→ YOUR GOAL
Before you finish, make sure every line below has been written out exactly.

→ RAW DATA
★ ★ ★ ★

DFT results

Q: What does vdW-DF-cx give for WSeTe (space group C2/m) (-2% biaxial strain in the (100) plane)?
A: The mean density of states in a window of roughly ±0.2 eV centred on EF is 0.282 states/eV per atom, the strain-induced change in total energy is 11.83 meV atom⁻¹ and the mean in-plane stress σ∥ (positive = tensile) is -4.067 GPa.

Q: What does BLYP give for ReNiB2 (space group Amm2)?
A: The mean density of states in a window of roughly ±0.2 eV centred on EF is 0.315 states/eV per atom and the Fermi velocity averaged over the Fermi surface is 3.811 10⁵ m/s.

Q: What does vdW-DF-cx give for Sn3S2Se2Te2 (space group P3m1)?
A: The mean density of states in a window of roughly ±0.2 eV centred on EF is 0.247 states/eV per atom.

Q: What does MS-B86bl give for ZnAgAu2 (space group P4/mmm) (pressurized to 16 GPa)?
A: The mean density of states in a window of roughly ±0.2 eV centred on EF is 0.255 states/eV per atom and the Fermi velocity averaged over the Fermi surface is 12.21 10⁵ m/s.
We ran GGA-PBEsol on Mg₂HgZn₂Se₅ [#119] and found that its hole conductivity effective mass (directional harmonic mean) is 0.297 m0, its Hill shear modulus is 18.89 GPa, its aggregate Young's modulus Y (VRH) is 50.81 GPa, its C11 is 86.05 GPa and its C12 is 29.86 GPa.
We ran SevenNet-0 (machine-learned potential) on CdNiC2O6 [R-3] (-2% biaxial strain in the (0001) plane) and found that its volume is 10.4 Å³/atom.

Simulation summary

Formula  Space group  System  Theory  Remark  Result
H–Si(100)(2×1) with one Si–H bond per dimer atom  -  O atom (in C3H6O2; bonded to H and C) of reacted EtCOOH (inserted into a surface Si-Si bond), coverage 0.85 per nm²  PBEsol ΔSCF on r2SCAN+rVV10 geometries  not checked against measurements; other products may be lower  core-level O 1s binding-energy shift (relative to O bonded to H and C in gaseous EtCOOH) -2.47 eV
surface-hydroxylated (0001) α-Al2O3 (areal density of bridging OH = 15.3 nm⁻²)  -  In atom (bonded to 3 Cl, and to 2 O of the surface) of intact adsorbed InCl3, coverage 0.73 per nm²  HSE06 ΔSCF on r2SCAN+rVV10 geometries  its lab check passed, but had no case like this; its calibration, in a metal, may not carry over  In 3d5/2 XPS binding energy referred to the vacuum level of the surface before adsorption and calibrated to a single measured peak 449.37 eV
amorphous InGaZnO4 of low density (4.75 g/cm³)  -  Ga atom (bonded to 4 O at 1.80 to 1.93 Å), defect-free, quenched sample 5  HSE06 on r2SCAN geometries  such values missed their lab check; a learned potential made the glass; the sign means little, as η is near 1  quadrupole interaction constant C_Q of the ⁷¹Ga nucleus -24.0 MHz
isolated system of one neutral beryllium atom and one neutral calcium atom  -  lowest electronic state found, relative to the separate atoms  scalar-relativistic PBE0  not checked against measurements  interaction energy at a separation of 2.2 Å 0.994 eV; interaction energy at a separation of 2.4 Å 0.490 eV; interaction energy at a separation of 2.6 Å 0.190 eV; interaction energy at a separation of 2.8 Å -0.073 eV
bare (0001) face of ruthenium  -  inhibitor layer of butylsilane (bound by SiH3(nBu) → SiC4H10* + H2), 1.57 nm² cell  rev-vdW-DF2//r2SCAN+rVV10  r2SCAN+rVV10 missed its lab check on layers' densities and losses; some protons have moved  stepwise reaction energy per added molecule for a coverage increase from 0 to 0.6 molecules/nm² -2.51 eV; stepwise reaction energy per added molecule for a coverage increase from 0.6 to 1.3 molecules/nm² -2.52 eV; stepwise reaction energy per added molecule for a coverage increase from 1.3 to 1.9 molecules/nm² -2.58 eV; stepwise reaction energy per added molecule for a coverage increase from 1.9 to 2.5 molecules/nm² -2.54 eV; stepwise reaction energy per added molecule for a coverage increase from 2.5 to 4.4 molecules/nm² -2.14 eV; stepwise reaction energy per added molecule for a coverage increase from 4.4 to 5.1 molecules/nm² -2.11 eV
amorphous SiO2 with a surface OH density of 4.1 nm⁻²  -  C atom (in a molecule with no bond to the surface; bonded to 2 H, N and C) of intact adsorbed BuNH2, coverage 0.69 per nm²  r2SCAN+rVV10  one small patch, and a learned potential made the glass; the surface is metastable, as it has a lower form  shortest C–H bond 1.09 angstrom; longest C–H bond length 1.10 angstrom; C-N bond distance 1.48 angstrom; C–C bond length 1.52 angstrom; height relative to the topmost heavy atom of the surface before adsorption 0.6 angstrom
Mo5Ge3C  P63/mcm  r2SCAN structure  r2SCAN+SOC  -  Fermi velocity averaged over the Fermi surface 3.10 ×10⁵ m/s
substrate-free HfO2 film 6 cation layers thick, cut parallel to the (010) plane of the monoclinic P21/c crystal  -  2×1 cell, bare  one-shot HSE06 on r2SCAN+rVV10 orbitals and geometries  not checked against measurements; the k-mesh can miss a band edge  mean IE of the two faces 9.11 eV; electron affinity averaged over both surfaces 3.48 eV; theoretical band-gap energy (counting any surface states) 5.64 eV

★ ★ ★ ★

→ TASK ANSWER
DFT results

Q: What does vdW-DF-cx give for WSeTe (space group C2/m) (-2% biaxial strain in the (100) plane)?
A: The mean density of states in a window of roughly ±0.2 eV centred on EF is 0.282 states/eV per atom, the strain-induced change in total energy is 11.83 meV atom⁻¹ and the mean in-plane stress σ∥ (positive = tensile) is -4.067 GPa.

Q: What does BLYP give for ReNiB2 (space group Amm2)?
A: The mean density of states in a window of roughly ±0.2 eV centred on EF is 0.315 states/eV per atom and the Fermi velocity averaged over the Fermi surface is 3.811 10⁵ m/s.

Q: What does vdW-DF-cx give for Sn3S2Se2Te2 (space group P3m1)?
A: The mean density of states in a window of roughly ±0.2 eV centred on EF is 0.247 states/eV per atom.

Q: What does MS-B86bl give for ZnAgAu2 (space group P4/mmm) (pressurized to 16 GPa)?
A: The mean density of states in a window of roughly ±0.2 eV centred on EF is 0.255 states/eV per atom and the Fermi velocity averaged over the Fermi surface is 12.21 10⁵ m/s.
We ran GGA-PBEsol on Mg₂HgZn₂Se₅ [#119] and found that its hole conductivity effective mass (directional harmonic mean) is 0.297 m0, its Hill shear modulus is 18.89 GPa, its aggregate Young's modulus Y (VRH) is 50.81 GPa, its C11 is 86.05 GPa and its C12 is 29.86 GPa.
We ran SevenNet-0 (machine-learned potential) on CdNiC2O6 [R-3] (-2% biaxial strain in the (0001) plane) and found that its volume is 10.4 Å³/atom.

Simulation summary

Formula  Space group  System  Theory  Remark  Result
H–Si(100)(2×1) with one Si–H bond per dimer atom  -  O atom (in C3H6O2; bonded to H and C) of reacted EtCOOH (inserted into a surface Si-Si bond), coverage 0.85 per nm²  PBEsol ΔSCF on r2SCAN+rVV10 geometries  not checked against measurements; other products may be lower  core-level O 1s binding-energy shift (relative to O bonded to H and C in gaseous EtCOOH) -2.47 eV
surface-hydroxylated (0001) α-Al2O3 (areal density of bridging OH = 15.3 nm⁻²)  -  In atom (bonded to 3 Cl, and to 2 O of the surface) of intact adsorbed InCl3, coverage 0.73 per nm²  HSE06 ΔSCF on r2SCAN+rVV10 geometries  its lab check passed, but had no case like this; its calibration, in a metal, may not carry over  In 3d5/2 XPS binding energy referred to the vacuum level of the surface before adsorption and calibrated to a single measured peak 449.37 eV
amorphous InGaZnO4 of low density (4.75 g/cm³)  -  Ga atom (bonded to 4 O at 1.80 to 1.93 Å), defect-free, quenched sample 5  HSE06 on r2SCAN geometries  such values missed their lab check; a learned potential made the glass; the sign means little, as η is near 1  quadrupole interaction constant C_Q of the ⁷¹Ga nucleus -24.0 MHz
isolated system of one neutral beryllium atom and one neutral calcium atom  -  lowest electronic state found, relative to the separate atoms  scalar-relativistic PBE0  not checked against measurements  interaction energy at a separation of 2.2 Å 0.994 eV; interaction energy at a separation of 2.4 Å 0.490 eV; interaction energy at a separation of 2.6 Å 0.190 eV; interaction energy at a separation of 2.8 Å -0.073 eV
bare (0001) face of ruthenium  -  inhibitor layer of butylsilane (bound by SiH3(nBu) → SiC4H10* + H2), 1.57 nm² cell  rev-vdW-DF2//r2SCAN+rVV10  r2SCAN+rVV10 missed its lab check on layers' densities and losses; some protons have moved  stepwise reaction energy per added molecule for a coverage increase from 0 to 0.6 molecules/nm² -2.51 eV; stepwise reaction energy per added molecule for a coverage increase from 0.6 to 1.3 molecules/nm² -2.52 eV; stepwise reaction energy per added molecule for a coverage increase from 1.3 to 1.9 molecules/nm² -2.58 eV; stepwise reaction energy per added molecule for a coverage increase from 1.9 to 2.5 molecules/nm² -2.54 eV; stepwise reaction energy per added molecule for a coverage increase from 2.5 to 4.4 molecules/nm² -2.14 eV; stepwise reaction energy per added molecule for a coverage increase from 4.4 to 5.1 molecules/nm² -2.11 eV
amorphous SiO2 with a surface OH density of 4.1 nm⁻²  -  C atom (in a molecule with no bond to the surface; bonded to 2 H, N and C) of intact adsorbed BuNH2, coverage 0.69 per nm²  r2SCAN+rVV10  one small patch, and a learned potential made the glass; the surface is metastable, as it has a lower form  shortest C–H bond 1.09 angstrom; longest C–H bond length 1.10 angstrom; C-N bond distance 1.48 angstrom; C–C bond length 1.52 angstrom; height relative to the topmost heavy atom of the surface before adsorption 0.6 angstrom
Mo5Ge3C  P63/mcm  r2SCAN structure  r2SCAN+SOC  -  Fermi velocity averaged over the Fermi surface 3.10 ×10⁵ m/s
substrate-free HfO2 film 6 cation layers thick, cut parallel to the (010) plane of the monoclinic P21/c crystal  -  2×1 cell, bare  one-shot HSE06 on r2SCAN+rVV10 orbitals and geometries  not checked against measurements; the k-mesh can miss a band edge  mean IE of the two faces 9.11 eV; electron affinity averaged over both surfaces 3.48 eV; theoretical band-gap energy (counting any surface states) 5.64 eV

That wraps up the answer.